**ACTIVITY**
Give again, word for word, each line below starting at the one that contains "Co 4.711 10.635 8.427" and ending at the one that contains "Co 8.468 5.025 16.607".

(DATA SHOWN Opens)

Relaxed structures from a DFT study of interstitial C at the Σ9 (221)[1-10] symmetric tilt grain boundary in fluorite CoSi2

They can include metastable forms and reference structures, such as a clean host or a free molecule. Learned potentials proposed many of the starting structures, and made any amorphous part.

A bicrystal and its third vector (CCo84Si168), relaxed in r2SCAN:
253
Lattice="11.276 0 0.0008 0 11.276 0.0037 0.0018 0.0083 25.0423" pbc="T T T"
Si 0.941 6.163 0.242
Si 4.709 6.163 0.242
Si 8.463 6.166 0.242
Co 2.824 4.995 0.587
Co 6.585 4.991 0.596
Co 10.34 4.991 0.596
Si 0.945 3.657 0.81
Si 4.704 3.657 0.81
Si 8.462 3.654 0.814
Si 2.825 9.241 1.07
Si 6.584 9.247 1.078
Si 10.341 9.247 1.077
Co 0.944 8.095 1.354
Co 4.705 8.095 1.354
Co 8.463 8.098 1.361
Si 2.825 6.861 1.879
Si 6.585 6.861 1.881
Si 10.341 6.861 1.88
Si 0.942 1.262 1.992
Si 4.71 1.262 1.992
Si 8.464 1.266 2
Co 2.826 0 2.095
Co 6.587 0.001 2.116
Co 10.342 0.001 2.115
Si 2.826 4.381 2.735
Si 6.587 4.385 2.746
Si 10.341 4.385 2.746
Si 0.946 9.982 2.72
Si 4.706 9.982 2.72
Si 8.464 9.982 2.727
Co 0.945 3.137 3.103
Co 4.707 3.137 3.103
Co 8.464 3.139 3.115
Si 2.826 1.871 3.556
Si 6.587 1.871 3.584
Si 10.341 1.871 3.584
Si 0.945 7.498 3.615
Si 4.707 7.498 3.615
Si 8.464 7.502 3.621
Co 2.826 6.262 4.075
Co 6.587 6.267 4.078
Co 10.341 6.267 4.078
Si 2.827 10.65 4.399
Si 6.585 10.66 4.422
Si 10.344 10.66 4.422
Si 0.943 5.005 4.491
Si 4.709 5.005 4.492
Si 8.464 5.002 4.514
Co 0.948 9.406 4.886
Co 4.705 9.406 4.886
Co 8.465 9.414 4.896
Si 0.94 2.521 5.345
Si 4.714 2.521 5.346
Si 8.465 2.525 5.363
Si 2.827 8.148 5.394
Si 6.587 8.151 5.397
Si 10.343 8.151 5.397
Co 2.827 1.247 5.731
Co 6.588 1.259 5.778
Co 10.342 1.259 5.778
Si 8.466 0.002 6.241
Si 0.945 11.273 6.229
Si 4.71 11.273 6.229
Si 2.828 5.642 6.278
Si 6.598 5.639 6.273
Si 10.334 5.639 6.273
Co 0.937 4.388 6.712
Co 4.719 4.388 6.712
Co 8.466 4.375 6.741
Si 2.828 3.136 7.029
Si 0.947 8.758 7.104
Si 4.71 8.758 7.104
Si 8.466 8.769 7.113
Si 6.587 3.112 7.153
Si 10.345 3.113 7.153
Co 2.828 7.506 7.622
Co 6.587 7.505 7.614
Co 10.345 7.505 7.614
Si 2.829 0.578 7.933
Si 6.59 0.635 8.002
Si 10.344 0.635 8.002
Si 0.95 6.251 8.081
Si 4.707 6.251 8.081
Si 8.466 6.254 8.09
Co 0.948 10.636 8.427
Co 4.711 10.635 8.427
Co 8.467 10.65 8.439
Si 0.95 3.763 8.905
Si 4.709 3.763 8.905
Si 8.467 3.767 8.936
Si 2.829 9.411 8.904
Si 6.591 9.412 8.894
Si 10.343 9.412 8.894
Co 2.83 2.474 9.193
Co 6.584 2.503 9.415
Co 10.351 2.503 9.415
Si 0.952 1.249 9.731
Si 4.708 1.249 9.731
Si 8.468 1.255 9.774
Si 2.829 6.921 9.8
Si 6.588 6.929 9.785
Si 10.346 6.929 9.785
Co 0.954 5.647 10.363
Co 4.704 5.647 10.364
Co 8.468 5.645 10.384
Si 2.829 4.337 10.491
Si 6.584 4.391 10.516
Si 10.351 4.391 10.516
Si 0.948 10.05 10.632
Si 4.712 10.049 10.632
Si 8.468 10.059 10.64
Co 2.83 8.82 11.169
Co 6.591 8.816 11.154
Co 10.345 8.817 11.154
Si 2.83 1.799 11.388
Si 0.948 7.662 11.442
Si 4.711 7.662 11.442
Si 8.468 7.664 11.43
Si 6.581 1.994 11.721
Si 10.355 1.994 11.721
Co 0.958 0.646 11.919
Co 4.703 0.645 11.919
Co 8.468 0.659 11.93
C 2.83 3.458 12.156
Si 2.83 10.735 12.318
Si 6.593 10.75 12.273
Si 10.344 10.751 12.273
Si 6.582 5.103 12.761
Si 10.357 5.102 12.761
Si 2.832 5.183 12.862
Co 0.954 6.3 13.14
Co 4.709 6.301 13.14
Co 8.47 6.282 13.108
Si 6.598 7.631 13.33
Si 10.34 7.631 13.33
Si 2.831 7.688 13.334
Si 0.952 2.026 13.62
Si 4.709 2.025 13.62
Si 8.469 2.042 13.607
Co 6.576 3.187 13.904
Co 10.362 3.188 13.904
Co 2.831 3.249 14.034
Si 8.469 4.419 14.409
Si 0.916 4.453 14.473
Si 4.746 4.453 14.473
Si 6.586 10.025 14.518
Si 10.35 10.025 14.518
Co 8.468 0.011 14.645
Si 2.83 10.012 14.556
Co 0.964 11.279 14.638
Co 4.696 11.279 14.639
Si 2.83 1.319 15.277
Si 6.585 1.296 15.258
Si 10.352 1.296 15.258
Si 0.945 6.908 15.299
Si 4.715 6.908 15.299
Si 8.468 6.9 15.262
Co 6.594 8.151 15.637
Co 10.342 8.151 15.637
Co 2.83 8.141 15.659
Si 0.944 9.414 16.118
Si 4.716 9.414 16.118
Si 8.468 9.418 16.112
Si 2.83 3.813 16.244
Si 6.593 3.788 16.167
Si 10.342 3.788 16.167
Co 8.468 5.025 16.607
Co 0.936 5.04 16.655
Co 4.723 5.04 16.655
Si 0.949 0.626 16.958
Si 4.709 0.626 16.958
Si 8.467 0.626 16.952
Si 2.83 6.291 17.058
Si 6.602 6.298 17.053
Si 10.333 6.298 17.053
Co 6.59 1.874 17.428
Co 10.345 1.874 17.428
Co 2.829 1.866 17.455
Si 0.945 3.133 17.945
Si 4.713 3.133 17.945
Si 8.467 3.14 17.935
Si 2.829 8.766 17.905
Si 6.591 8.765 17.891
Si 10.342 8.766 17.891
Co 0.947 10.028 18.306
Co 4.71 10.028 18.306
Co 8.467 10.031 18.305
Si 6.588 0.01 18.769
Si 10.345 0.01 18.768
Si 0.943 5.67 18.84
Si 4.714 5.67 18.84
Si 8.466 5.659 18.807
Si 2.829 11.275 18.779
Co 2.828 6.917 19.28
Co 6.594 6.919 19.277
Co 10.339 6.92 19.278
Si 6.589 2.525 19.647
Si 10.343 2.525 19.647
Si 2.828 2.532 19.664
Si 0.944 8.18 19.686
Si 4.712 8.18 19.686
Si 8.466 8.186 19.688
Co 0.945 3.791 20.157
Co 4.711 3.79 20.157
Co 8.466 3.792 20.151
Si 0.946 10.656 20.532
Si 4.709 10.656 20.532
Si 8.465 10.658 20.532
Si 2.828 5.038 20.628
Si 6.59 5.043 20.628
Si 10.342 5.043 20.628
Co 2.827 0.641 20.967
Co 6.586 0.643 20.966
Co 10.344 0.643 20.966
Si 0.947 1.875 21.426
Si 4.707 1.875 21.426
Si 8.465 1.878 21.425
Si 2.827 7.532 21.467
Si 6.589 7.531 21.466
Si 10.341 7.531 21.466
Co 0.947 8.794 21.934
Co 4.707 8.794 21.934
Co 8.465 8.798 21.936
Si 0.945 4.363 22.322
Si 4.709 4.363 22.322
Si 8.465 4.365 22.32
Si 2.827 10.04 22.296
Si 6.586 10.042 22.3
Si 10.344 10.042 22.299
Co 2.827 5.657 22.929
Co 6.584 5.661 22.938
Co 10.345 5.661 22.938
Si 0.948 6.92 23.043
Si 4.705 6.92 23.043
Si 8.465 6.925 23.049
Si 2.827 1.239 23.163
Si 6.586 1.241 23.163
Si 10.344 1.241 23.163
Co 0.947 2.477 23.683
Co 4.706 2.477 23.683
Co 8.465 2.477 23.683
Si 2.827 3.624 23.963
Si 6.586 3.624 23.967
Si 10.344 3.624 23.967
Si 0.946 9.314 24.229
Si 4.707 9.314 24.229
Si 8.465 9.315 24.233
Co 2.826 10.645 24.446
Co 6.585 10.649 24.451
Co 10.343 10.649 24.451
Si 0.949 0.545 24.799
Si 4.702 0.545 24.799
Si 8.464 0.548 24.804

(DATA SHOWN Closes)

**TASK RESPONSE**
Co 4.711 10.635 8.427
Co 8.467 10.65 8.439
Si 0.95 3.763 8.905
Si 4.709 3.763 8.905
Si 8.467 3.767 8.936
Si 2.829 9.411 8.904
Si 6.591 9.412 8.894
Si 10.343 9.412 8.894
Co 2.83 2.474 9.193
Co 6.584 2.503 9.415
Co 10.351 2.503 9.415
Si 0.952 1.249 9.731
Si 4.708 1.249 9.731
Si 8.468 1.255 9.774
Si 2.829 6.921 9.8
Si 6.588 6.929 9.785
Si 10.346 6.929 9.785
Co 0.954 5.647 10.363
Co 4.704 5.647 10.364
Co 8.468 5.645 10.384
Si 2.829 4.337 10.491
Si 6.584 4.391 10.516
Si 10.351 4.391 10.516
Si 0.948 10.05 10.632
Si 4.712 10.049 10.632
Si 8.468 10.059 10.64
Co 2.83 8.82 11.169
Co 6.591 8.816 11.154
Co 10.345 8.817 11.154
Si 2.83 1.799 11.388
Si 0.948 7.662 11.442
Si 4.711 7.662 11.442
Si 8.468 7.664 11.43
Si 6.581 1.994 11.721
Si 10.355 1.994 11.721
Co 0.958 0.646 11.919
Co 4.703 0.645 11.919
Co 8.468 0.659 11.93
C 2.83 3.458 12.156
Si 2.83 10.735 12.318
Si 6.593 10.75 12.273
Si 10.344 10.751 12.273
Si 6.582 5.103 12.761
Si 10.357 5.102 12.761
Si 2.832 5.183 12.862
Co 0.954 6.3 13.14
Co 4.709 6.301 13.14
Co 8.47 6.282 13.108
Si 6.598 7.631 13.33
Si 10.34 7.631 13.33
Si 2.831 7.688 13.334
Si 0.952 2.026 13.62
Si 4.709 2.025 13.62
Si 8.469 2.042 13.607
Co 6.576 3.187 13.904
Co 10.362 3.188 13.904
Co 2.831 3.249 14.034
Si 8.469 4.419 14.409
Si 0.916 4.453 14.473
Si 4.746 4.453 14.473
Si 6.586 10.025 14.518
Si 10.35 10.025 14.518
Co 8.468 0.011 14.645
Si 2.83 10.012 14.556
Co 0.964 11.279 14.638
Co 4.696 11.279 14.639
Si 2.83 1.319 15.277
Si 6.585 1.296 15.258
Si 10.352 1.296 15.258
Si 0.945 6.908 15.299
Si 4.715 6.908 15.299
Si 8.468 6.9 15.262
Co 6.594 8.151 15.637
Co 10.342 8.151 15.637
Co 2.83 8.141 15.659
Si 0.944 9.414 16.118
Si 4.716 9.414 16.118
Si 8.468 9.418 16.112
Si 2.83 3.813 16.244
Si 6.593 3.788 16.167
Si 10.342 3.788 16.167
Co 8.468 5.025 16.607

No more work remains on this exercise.